**WHAT NEEDS TO BE DONE**
Starting with the first line and ending with the one that holds "ScF3(100) at its", retype the entries exactly.

--- THE DATA Enclosed Below ---

Computed values

formula & symmetry & case & method & remark & result \\
\hline
amorphous In-Ga-Zn oxide (In:Ga:Zn = 4:2:3) & - & In atom (bonded to 5 O at 2.03 to 2.22 Å), defect-free, quenched sample 6 & DFT (r2SCAN) & such values missed their lab check, which had only other elements; a learned potential made the glass & ¹¹⁵In NMR quadrupolar coupling parameter C_Q 198 MHz; EFG asymmetry parameter η 0.51 \\
ScAl3 & Pm-3m, cubic & substitutional Li on the Sc site & RPBE on r2SCAN geometries & not checked against measurements & heat of solution of lithium (references: bulk Li and bulk Sc) 1.47 eV \\
the reaction Al(CH3CH(CH2)CH3)2(Cp)* → Al(CH3CH(CH2)CH3)2* + (Cp)* on Al-terminated θ-CuAl2(001) & - & - & rev-vdW-DF2 & this method missed its lab check; an earlier saddle may be higher; no saddle was found on the path & peak energy of the proposed reaction pathway with respect to the adsorbed reactant 0.03 eV; energy of the highest point on the proposed path relative to the gas-phase reactant -1.23 eV \\
ScF3(100) at its fivefold site & - & reaction Sc* + 3 F* + pyridine(g) → Sc vacancy + ScF3(py)(g) (py = pyridine) at a top Sc atom (originally bonded to 5 F), 1.62 nm² cell & HSE06-D3(BJ)//r2SCAN+rVV10 & not checked against measurements; the vacancy's form may be peculiar to r2SCAN+rVV10 & overall reaction energy, normalized per atom removed 4.25 eV \\
an isolated pair of neutral Te and Pt atoms & - & lowest electronic state found, classical scattering by the repulsive part of the potential, by centre-of-mass energy & scalar-relativistic ωB97M-V & not checked against measurements & momentum-transfer cross section at 100 eV 5.71 Å²; momentum-transfer cross section at 300 eV 3.82 Å²; momentum-transfer cross section at 1000 eV 2.21 Å²; momentum-transfer cross section at 3000 eV 1.25 Å² \\
H_i defect in amorphous In-Ga-Zn oxide, cation ratio In:Ga:Zn = 4:1:1 & - & 174-atom model no. 7 & DFT (r2SCAN) & a learned potential made the glass; the activation energy is too high, to judge by measurements; corrected for the glass's own relaxation & macroscopic migration barrier, highest saddle on the easiest long-range path minus deepest-site energy, q = +1 1.11 eV \\
electron-impact dissociative attachment of TaHF gas forming TaH and F⁻ & - & - & r2SCAN-D4//ωB97X-D3(BJ) & not checked against measurements; includes a large, rough spin-orbit shift; a ground state's spin is unsure & thermochemical onset at 0 K 3.23 eV \\
rutile TiO2 supercell (8 formula units) with 1 Ge substituting for Ti & - & fully strained epitaxial (110) film on RuO2, monoclinic Cm phase, ideal rutile axes, a ≤ b & r2SCAN+rVV10 & not checked against measurements; for one orientation of the dopants; the cell is polar, so this may be a frozen ferroelectric's response; undoped rutile TiO2 comes out much too soft; includes local shifts around the defects & ionic dipole moment per unit volume from formal charges 8.4 μC cm⁻² \\
(100) surface of Si0.5Ge0.5 in the 2×1 reconstruction with one H at each end of every dimer & - & etch step (*Si)SiF3 + HF(g) → *SiH + SiF4(g) (HF breaking the last Si-Si back bond; once the site has reacted with 2 HF), Si center with initial d(Si–F) = 1.58, 1.59, 1.59 Å and d(Si–Si) = 2.33 Å, breaking the 2.33 Å bond, cell area 1.22 nm² & transition-state theory on rev-vdW-DF2//r2SCAN+rVV10 & r2SCAN+rVV10 missed its lab check on barriers; one random arrangement of the alloy & log10(r/s⁻¹) for barrier crossing per vacant site from the gas at 1 Torr and 25 °C -15.6; log10(r/s⁻¹) for barrier crossing per vacant site from the gas at 1 Torr and 250 °C -7.7; log10(r/s⁻¹) for barrier crossing per vacant site from the gas at 1 Torr and 600 °C -3.4; log10 of the elementary-step rate constant in s⁻¹ from the adsorbed state at T = 25 °C -9.3; log10 of the elementary-step rate constant in s⁻¹ from the adsorbed state at T = 250 °C -0.1 \\
O vacancy in amorphous Ga–Zn–O with a cation ratio Ga:Zn of 2:1 & - & N = 168 atoms, sample 4, EF − E_CBM = 0, with respect to ½O2 & HISS & a learned potential made the glass; not checked against measurements & E_form,min + E_mig (long-range), charge +2 6.18 eV \\
α-Ga2O3 & R-3c, rhombohedral & substitutional B on the Ga site & DD-RSH-CAM & the host's gap may be too wide & (+/0) CTL above the VBM 2.01 eV; (+/0) CTL below the CBM 3.89 eV \\
gaseous Me2S & - & name: dimethyl sulfide & ωB97M-V without VV10//ωB97X-D3(BJ) & not checked against measurements & mean static electronic polarizability volume α′ 7.37 Å^3 \\
silicon (100) surface, 2×1 dimer reconstruction, with one hydrogen atom on each dimer atom & - & reaction H2 → H* + H* (opening one of the surface's Si-Si bonds), in-plane cell area 1.18 nm², pressure of the gas 10 Pa & transition-state theory on HSE06-D3(BJ)//r2SCAN+rVV10 & r2SCAN+rVV10 missed its lab check on barriers & log₁₀ of the net reaction rate per surface site (s⁻¹) at 150 °C, side reactions ignored -25.8; log₁₀ of the net reaction rate per surface site (s⁻¹) at 250 °C, side reactions ignored -20.3; log₁₀ of the net reaction rate per surface site (s⁻¹) at 350 °C, side reactions ignored -16.5; log₁₀ of the net reaction rate per surface site (s⁻¹) at 450 °C, side reactions ignored -13.8 \\
monoclinic As2Se3 & - & substitutional Sn on the As site, Wyckoff position 4e, coordinated by 3 Se at 2.42 Å on average & hybrid DFT (HSE06) & - & nearest-neighbor Sn-Se distance (charge state +1) 2.53 angstrom; off-centre displacement of the Sn atom at charge +1 0.43 angstrom; nearest-neighbor Sn-Se distance (charge state 0) 2.60 angstrom; off-centre displacement of the Sn atom at charge 0 0.11 angstrom; nearest-neighbor Sn-Se distance (charge state -1) 2.68 angstrom; off-centre displacement of the Sn atom at charge -1 0.34 angstrom \\
non-crystalline In–Ga–Zn oxide with [In]:[Ga]:[Zn] = 3:1:1 & - & O atom (bonded to 3 In and 1 Ga; to 2 In and 1 Ga without the defect; 3.22 Å from the defect) at an O vacancy (charge 0; the missing O was bonded to 3 In and 1 Ga; nearest metals In at 1.7 Å, Ga at 1.7 Å, In at 2.6 Å, In at 2.8 Å and In at 3.5 Å) & HSE06 on r2SCAN geometries & such values missed their lab check; a learned potential made the glass & ¹⁷O quadrupole coupling C_Q (eQV_zz/h) -3.11 MHz \\
clean RuAl(110) & - & surface Ru atom (bonded to 6 Al and 4 Ru, and to Al of the adsorbate; level with the adsorbate-free surface's top heavy atom) beside intact adsorbed AlMe2(OiPr), at a coverage of 1.00/nm² & r2SCAN on r2SCAN+rVV10 geometries & at best metastable, as a reacted form is lower & ground-state partial charge on Ru from Bader analysis -2.04 e; Bader charge on core-ionised Ru, counting the hole's positive charge -1.83 e \\
Ge & Fd-3m & slip by 1/2[1-10] on (111), in the shuffle set, with 2×10²⁰ free electrons per cm³ & DFT (r2SCAN) & not checked against measurements & unstable stacking-fault energy, relaxed only along the normal 1442 mJ/m²; normalized displacement at the GSFE curve maximum, with atoms relaxed only normal to the fault plane 0.5; τ_max (relaxed only along the normal) 12.21 GPa \\
WFCl4⁺ formation from gas-phase WF2Cl4 (e⁻ + WF2Cl4 → WFCl4⁺ + F + 2e⁻) & - & - & r2SCAN-D4//ωB97X-D3(BJ) & not checked against measurements & thermochemical onset at 0 K 12.67 eV \\
non-crystalline InGaZnO4 formed by cooling at 270 kelvin per picosecond & - & O atom (bonded to 2 In and 1 Ga at 1.78 to 2.11 Å), defect-free quenched configuration #7 & LAK on r2SCAN geometries & such values missed their lab check; a learned potential made the glass & ¹⁷O quadrupole coupling C_Q (eQV_zz/h) 4.65 MHz \\
uncovered, distorted (100) face of TaN in its cubic phase & - & C atom (bonded to H and 2 C, and to Ta of the surface; C-C 1.40 to 1.43 Å, C-surface Ta 2.74 Å) of intact adsorbed aniline, at a coverage of 0.65/nm² & r2SCAN on r2SCAN+rVV10 geometries & the thin slab distorts; the surface is metastable, as it has a lower form & ground-state partial charge on C from Bader analysis -0.26 e; Bader charge on core-ionised C, counting the hole's positive charge -1.27 e; change in adsorbate Bader electron population from the ground state to the core-hole state (overestimates electron transfer) 0.84 \\
oxidative addition reaction CoCl2 + HCl → CoHCl3 in the gas phase & - & - & PW6B95-D3(BJ)//ωB97X-D3(BJ) & the same calculation in ωB97M-V missed its lab check on activation energies; the saddle lies below the product; spin-contaminated & 298 K activation enthalpy for the doublet channel measured from the separated-reactant asymptote 203.2 kJ/mol \\
TiO2 in its rutile form & - & (101) layer strained to match IrO2 in plane, space group P21/c, indexed on the ideal rutile cell, single domain, fixed lattice vectors, 0 K & DFT-LDA & the same calculation in r2SCAN+rVV10 missed its lab check; functionals disagree over twofold along one direction; undoped rutile TiO2 comes out much too soft & lowest principal value of the static dielectric constant κ 133; middle principal value of the diagonalised static permittivity tensor 202; largest eigenvalue of the static dielectric tensor 266 \\
Ga-doped zinc-blende AlN (50% of cations replaced) & - & no applied stress, one SQS realization with cell contents Al24Ga24N48 & HSE06 on r2SCAN+rVV10 geometries & this method missed its lab check & theoretical Eg (counting any defect levels) 4.21 eV \\
gaseous RuF3Cl⁺ & - & doublet, cation of: chlorotrifluororuthenium & ωB97X-D3(BJ) & a ground state's spin is unsure & zero-point energy correction 0.223 eV; lowest normal-mode frequency (harmonic) 95 cm^-1; highest vibrational frequency in the harmonic approximation 815 cm^-1 \\
bare Cu(111) & - & one impact of a neutral 15 eV Ar atom, incident along the normal, on a line that passes 0.71 Å from Cu at the top and 1.90 Å from Cu at the top, slab at 0 K, depths below the host's highest atom, negative above it & r2SCAN molecular dynamics & one trajectory, not a mean & r(projectile–nearest atom) at t = 53 fs 2.04 angstrom; r(projectile–nearest atom) at t = 70.6 fs 2.38 angstrom; r(projectile–nearest atom) at t = 86.8 fs 2.91 angstrom; r(projectile–nearest atom) at t = 102.3 fs 3.43 angstrom; r(projectile–nearest atom) at t = 117.5 fs 3.76 angstrom; r(projectile–nearest atom) at t = 132.7 fs 4.17 angstrom \\
the gas-phase dissociative ionization e⁻ + W(iPr)Cl5 → WCl5 + iPr⁺ + 2 e⁻ & - & - & ωB97M-V//ωB97X-D3(BJ) & not checked against measurements & thermochemical onset at 0 K 7.93 eV \\
non-crystalline In–Ga–Zn oxide with [In]:[Ga]:[Zn] = 1:3:2 & - & O atom (bonded to 1 Ga and 2 Zn; 3.24 Å from the defect) at an O vacancy (charge 0; the missing O was bonded to 1 In, 1 Ga and 1 Zn; nearest metals Zn at 1.5 Å, Ga at 1.6 Å, In at 2.5 Å, Ga at 3.1 Å and Ga at 3.1 Å) & LAK on r2SCAN geometries & such values missed their lab check; a learned potential made the glass; the sign means little, as η is near 1 & ¹⁷O quadrupole coupling C_Q (eQV_zz/h) -3.38 MHz \\
aqueous-phase Sn–O bond breaking by the OH⁻ anion in tin silicate modeled by the Sn(OH)3-OSi(OH)3 cluster & - & with 3 extra water molecules treated explicitly, 1 mol L⁻¹ etchant, via hydrolysis & LC-ωPBE-D3(BJ)/SMD//B3LYP-D4 & this method missed its lab check; the change with temperature is unreliable; rough, as its top isn't a saddle; the metal has fewer neighbors than in many solids, so may react far more easily than its film; the metal may hold too few waters; ωB97M-V's barriers on metals are below measured ones; forms with a further bridge, which can be much lower, were left out & log10 of the Eyring rate constant per bond (s⁻¹) at 80 °C and 1 M etchant 7.1 \\
OH-terminated amorphous HfO2 (6.7 OH nm⁻²) & - & reaction O-H* + HfCl4 → O-HfCl3* + HCl at a full inhibitor layer of 3-hexyne (bound by hexyne + H* → C6H11*; 2.5 per nm²), less one molecule per cell,, in-plane cell area 1.19 nm², pressure of the gas 10 Pa & transition-state theory on r2SCAN+rVV10 & not checked against measurements; one patch of a glass that a learned potential made; with estimated vibrations & Arrhenius activation energy for reaction from the adsorbed state (250 °C) 0.52 eV; log10 of the frequency factor for reaction of the adsorbed molecule in s⁻¹ at 250 °C 13.1; log10 of the rate constant from the adsorbed state in s⁻¹ at 250 °C 8.1; log10(k_rev/s⁻¹) at 250 °C 7.4; Arrhenius activation energy of the gaseous product's desorption step, 250 °C 0.42 eV; log10 of the prefactor of desorption of the gaseous product in s⁻¹ at 250 °C 14.2 \\
Ir(ads) on Ir(111) (O precoverage: 5.8 atoms per nm²) & - & A = 1.03 nm² & rev-vdW-DF2 & - & shortest adsorbate-surface Ir-Ir bond length 2.53 angstrom \\
TiN & Fm-3m, cubic & [010] step on the (100) surface, non-reconstructed (201) vicinal slab, 1 ML step height, 4.2 Å terrace width & RPBE on rescaled PBEsol geometries & the same calculation in r2SCAN+rVV10 missed its lab check & step energy per repeat unit along the edge 991 meV; ledge energy per unit length 231.6 meV/Å \\
step in which adsorbed Si2H6 and adsorbed F react to give adsorbed SiH3SiH2 and adsorbed HF on Mo(111) & - & - & RPBE//rev-vdW-DF2 & the path may rise further; only an estimate, as no saddle converged; further bonds break past the saddle & Ea relative to separately adsorbed reactants 0.24 eV \\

--- End of Enclosed THE DATA ---

**SOLUTION TO THE PROBLEM**
Computed values

formula & symmetry & case & method & remark & result \\
\hline
amorphous In-Ga-Zn oxide (In:Ga:Zn = 4:2:3) & - & In atom (bonded to 5 O at 2.03 to 2.22 Å), defect-free, quenched sample 6 & DFT (r2SCAN) & such values missed their lab check, which had only other elements; a learned potential made the glass & ¹¹⁵In NMR quadrupolar coupling parameter C_Q 198 MHz; EFG asymmetry parameter η 0.51 \\
ScAl3 & Pm-3m, cubic & substitutional Li on the Sc site & RPBE on r2SCAN geometries & not checked against measurements & heat of solution of lithium (references: bulk Li and bulk Sc) 1.47 eV \\
the reaction Al(CH3CH(CH2)CH3)2(Cp)* → Al(CH3CH(CH2)CH3)2* + (Cp)* on Al-terminated θ-CuAl2(001) & - & - & rev-vdW-DF2 & this method missed its lab check; an earlier saddle may be higher; no saddle was found on the path & peak energy of the proposed reaction pathway with respect to the adsorbed reactant 0.03 eV; energy of the highest point on the proposed path relative to the gas-phase reactant -1.23 eV \\
ScF3(100) at its fivefold site & - & reaction Sc* + 3 F* + pyridine(g) → Sc vacancy + ScF3(py)(g) (py = pyridine) at a top Sc atom (originally bonded to 5 F), 1.62 nm² cell & HSE06-D3(BJ)//r2SCAN+rVV10 & not checked against measurements; the vacancy's form may be peculiar to r2SCAN+rVV10 & overall reaction energy, normalized per atom removed 4.25 eV \\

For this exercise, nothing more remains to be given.